**Assigned task**
In the records below, find the line containing "non-crystalline Ga0.4In0.39Si0.21O1.605 &", then reproduce that line and every one after it to the end, exactly and alone.

(Data items)
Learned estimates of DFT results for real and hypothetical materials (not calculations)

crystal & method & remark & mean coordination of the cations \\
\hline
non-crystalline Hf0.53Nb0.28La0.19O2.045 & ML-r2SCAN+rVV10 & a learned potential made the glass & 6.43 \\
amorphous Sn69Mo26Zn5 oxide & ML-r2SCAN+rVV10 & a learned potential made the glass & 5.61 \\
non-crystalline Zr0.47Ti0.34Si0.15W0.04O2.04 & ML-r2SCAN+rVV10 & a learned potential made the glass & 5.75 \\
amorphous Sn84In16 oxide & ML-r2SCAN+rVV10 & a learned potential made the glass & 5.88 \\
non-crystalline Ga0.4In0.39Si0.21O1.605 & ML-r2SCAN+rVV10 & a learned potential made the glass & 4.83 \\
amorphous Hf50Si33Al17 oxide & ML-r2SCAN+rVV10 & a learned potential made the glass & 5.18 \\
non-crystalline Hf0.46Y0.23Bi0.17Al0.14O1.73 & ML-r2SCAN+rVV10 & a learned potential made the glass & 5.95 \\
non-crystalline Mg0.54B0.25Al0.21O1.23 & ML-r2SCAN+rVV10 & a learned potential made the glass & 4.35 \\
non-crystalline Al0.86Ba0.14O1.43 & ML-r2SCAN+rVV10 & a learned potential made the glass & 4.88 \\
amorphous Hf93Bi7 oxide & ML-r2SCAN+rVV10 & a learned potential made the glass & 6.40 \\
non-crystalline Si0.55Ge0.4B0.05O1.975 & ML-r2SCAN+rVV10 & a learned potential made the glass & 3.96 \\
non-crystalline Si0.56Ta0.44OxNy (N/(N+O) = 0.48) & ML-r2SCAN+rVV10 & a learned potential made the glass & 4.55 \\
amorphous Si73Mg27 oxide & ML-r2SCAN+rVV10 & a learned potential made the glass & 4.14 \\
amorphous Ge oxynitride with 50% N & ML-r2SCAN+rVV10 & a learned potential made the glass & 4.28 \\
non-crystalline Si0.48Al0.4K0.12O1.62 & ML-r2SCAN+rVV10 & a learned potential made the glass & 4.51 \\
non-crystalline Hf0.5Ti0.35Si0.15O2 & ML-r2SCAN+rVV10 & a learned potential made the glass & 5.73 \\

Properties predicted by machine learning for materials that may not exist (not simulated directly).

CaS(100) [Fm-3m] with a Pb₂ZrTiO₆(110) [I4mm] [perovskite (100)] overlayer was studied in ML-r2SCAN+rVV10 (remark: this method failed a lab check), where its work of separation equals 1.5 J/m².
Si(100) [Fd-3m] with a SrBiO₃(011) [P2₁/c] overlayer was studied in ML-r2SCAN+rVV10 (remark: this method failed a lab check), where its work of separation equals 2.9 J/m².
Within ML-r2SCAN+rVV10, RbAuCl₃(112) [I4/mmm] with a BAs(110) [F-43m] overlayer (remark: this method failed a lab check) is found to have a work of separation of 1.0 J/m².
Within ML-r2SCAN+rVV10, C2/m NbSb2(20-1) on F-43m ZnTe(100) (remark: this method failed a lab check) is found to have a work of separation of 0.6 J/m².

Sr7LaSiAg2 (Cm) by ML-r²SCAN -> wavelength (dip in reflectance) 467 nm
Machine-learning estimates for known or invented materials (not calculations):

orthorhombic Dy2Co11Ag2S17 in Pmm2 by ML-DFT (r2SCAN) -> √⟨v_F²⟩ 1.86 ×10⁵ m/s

**Written answer**
non-crystalline Ga0.4In0.39Si0.21O1.605 & ML-r2SCAN+rVV10 & a learned potential made the glass & 4.83 \\
amorphous Hf50Si33Al17 oxide & ML-r2SCAN+rVV10 & a learned potential made the glass & 5.18 \\
non-crystalline Hf0.46Y0.23Bi0.17Al0.14O1.73 & ML-r2SCAN+rVV10 & a learned potential made the glass & 5.95 \\
non-crystalline Mg0.54B0.25Al0.21O1.23 & ML-r2SCAN+rVV10 & a learned potential made the glass & 4.35 \\
non-crystalline Al0.86Ba0.14O1.43 & ML-r2SCAN+rVV10 & a learned potential made the glass & 4.88 \\
amorphous Hf93Bi7 oxide & ML-r2SCAN+rVV10 & a learned potential made the glass & 6.40 \\
non-crystalline Si0.55Ge0.4B0.05O1.975 & ML-r2SCAN+rVV10 & a learned potential made the glass & 3.96 \\
non-crystalline Si0.56Ta0.44OxNy (N/(N+O) = 0.48) & ML-r2SCAN+rVV10 & a learned potential made the glass & 4.55 \\
amorphous Si73Mg27 oxide & ML-r2SCAN+rVV10 & a learned potential made the glass & 4.14 \\
amorphous Ge oxynitride with 50% N & ML-r2SCAN+rVV10 & a learned potential made the glass & 4.28 \\
non-crystalline Si0.48Al0.4K0.12O1.62 & ML-r2SCAN+rVV10 & a learned potential made the glass & 4.51 \\
non-crystalline Hf0.5Ti0.35Si0.15O2 & ML-r2SCAN+rVV10 & a learned potential made the glass & 5.73 \\

Properties predicted by machine learning for materials that may not exist (not simulated directly).

CaS(100) [Fm-3m] with a Pb₂ZrTiO₆(110) [I4mm] [perovskite (100)] overlayer was studied in ML-r2SCAN+rVV10 (remark: this method failed a lab check), where its work of separation equals 1.5 J/m².
Si(100) [Fd-3m] with a SrBiO₃(011) [P2₁/c] overlayer was studied in ML-r2SCAN+rVV10 (remark: this method failed a lab check), where its work of separation equals 2.9 J/m².
Within ML-r2SCAN+rVV10, RbAuCl₃(112) [I4/mmm] with a BAs(110) [F-43m] overlayer (remark: this method failed a lab check) is found to have a work of separation of 1.0 J/m².
Within ML-r2SCAN+rVV10, C2/m NbSb2(20-1) on F-43m ZnTe(100) (remark: this method failed a lab check) is found to have a work of separation of 0.6 J/m².

Sr7LaSiAg2 (Cm) by ML-r²SCAN -> wavelength (dip in reflectance) 467 nm
Machine-learning estimates for known or invented materials (not calculations):

orthorhombic Dy2Co11Ag2S17 in Pmm2 by ML-DFT (r2SCAN) -> √⟨v_F²⟩ 1.86 ×10⁵ m/s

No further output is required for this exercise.